= Exercise aim =
The answer is a number and nothing else: the count of lines in these entries containing the word "elastic".

= Supplied data =
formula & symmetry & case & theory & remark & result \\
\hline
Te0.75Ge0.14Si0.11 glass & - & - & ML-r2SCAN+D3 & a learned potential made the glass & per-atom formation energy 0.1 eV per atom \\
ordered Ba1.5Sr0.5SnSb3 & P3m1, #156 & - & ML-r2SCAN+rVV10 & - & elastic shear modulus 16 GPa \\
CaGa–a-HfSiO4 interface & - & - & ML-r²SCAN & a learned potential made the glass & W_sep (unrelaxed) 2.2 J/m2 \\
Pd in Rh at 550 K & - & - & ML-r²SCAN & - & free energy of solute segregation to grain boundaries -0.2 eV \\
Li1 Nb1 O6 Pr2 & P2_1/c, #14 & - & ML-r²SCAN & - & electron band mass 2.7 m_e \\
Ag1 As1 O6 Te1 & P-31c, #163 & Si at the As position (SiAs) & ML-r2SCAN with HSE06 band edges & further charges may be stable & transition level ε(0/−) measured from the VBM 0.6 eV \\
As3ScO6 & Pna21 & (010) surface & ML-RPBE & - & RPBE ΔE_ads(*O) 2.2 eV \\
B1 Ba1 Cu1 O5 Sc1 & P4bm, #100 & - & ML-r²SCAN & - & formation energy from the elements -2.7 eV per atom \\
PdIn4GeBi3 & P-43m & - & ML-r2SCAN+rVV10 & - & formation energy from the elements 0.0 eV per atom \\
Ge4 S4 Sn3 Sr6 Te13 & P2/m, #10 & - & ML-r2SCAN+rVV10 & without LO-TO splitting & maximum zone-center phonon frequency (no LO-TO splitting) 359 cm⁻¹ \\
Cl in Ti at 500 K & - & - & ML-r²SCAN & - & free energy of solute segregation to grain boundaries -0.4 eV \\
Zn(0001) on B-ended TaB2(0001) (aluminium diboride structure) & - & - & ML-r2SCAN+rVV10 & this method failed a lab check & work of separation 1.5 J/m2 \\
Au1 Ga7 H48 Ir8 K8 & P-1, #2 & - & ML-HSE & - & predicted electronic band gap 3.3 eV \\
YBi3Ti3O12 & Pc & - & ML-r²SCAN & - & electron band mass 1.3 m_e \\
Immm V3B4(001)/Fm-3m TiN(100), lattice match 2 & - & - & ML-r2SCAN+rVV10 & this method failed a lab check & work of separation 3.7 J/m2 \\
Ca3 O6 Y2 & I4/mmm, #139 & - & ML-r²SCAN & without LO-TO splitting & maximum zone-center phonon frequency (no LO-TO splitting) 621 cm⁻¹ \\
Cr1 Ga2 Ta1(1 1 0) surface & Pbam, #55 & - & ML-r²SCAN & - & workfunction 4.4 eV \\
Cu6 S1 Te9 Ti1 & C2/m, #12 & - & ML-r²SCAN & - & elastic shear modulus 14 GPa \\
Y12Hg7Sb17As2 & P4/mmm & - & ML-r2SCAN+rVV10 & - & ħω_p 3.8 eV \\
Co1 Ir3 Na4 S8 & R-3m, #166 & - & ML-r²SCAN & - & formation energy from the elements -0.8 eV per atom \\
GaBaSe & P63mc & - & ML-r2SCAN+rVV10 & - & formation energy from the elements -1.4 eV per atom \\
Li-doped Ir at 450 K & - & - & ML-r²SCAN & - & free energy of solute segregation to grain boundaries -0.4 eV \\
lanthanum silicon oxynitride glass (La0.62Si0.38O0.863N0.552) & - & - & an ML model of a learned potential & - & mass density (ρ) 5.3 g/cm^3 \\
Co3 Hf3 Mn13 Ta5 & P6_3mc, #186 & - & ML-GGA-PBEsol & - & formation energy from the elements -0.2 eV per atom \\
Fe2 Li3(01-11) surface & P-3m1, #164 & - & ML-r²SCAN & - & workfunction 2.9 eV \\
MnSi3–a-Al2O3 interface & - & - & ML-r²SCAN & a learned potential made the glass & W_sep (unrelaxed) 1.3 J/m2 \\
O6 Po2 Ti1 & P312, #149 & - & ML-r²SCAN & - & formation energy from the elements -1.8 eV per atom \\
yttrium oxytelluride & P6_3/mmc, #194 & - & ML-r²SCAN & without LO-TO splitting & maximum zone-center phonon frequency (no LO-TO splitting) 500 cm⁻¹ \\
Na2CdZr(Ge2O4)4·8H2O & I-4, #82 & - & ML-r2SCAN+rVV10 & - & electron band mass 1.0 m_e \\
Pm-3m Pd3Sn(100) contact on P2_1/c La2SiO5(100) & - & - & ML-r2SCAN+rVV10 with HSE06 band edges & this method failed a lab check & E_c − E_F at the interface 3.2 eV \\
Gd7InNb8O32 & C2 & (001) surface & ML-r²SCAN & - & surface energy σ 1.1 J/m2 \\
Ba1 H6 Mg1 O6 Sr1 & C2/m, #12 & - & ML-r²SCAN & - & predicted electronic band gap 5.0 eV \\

= The completed task =
2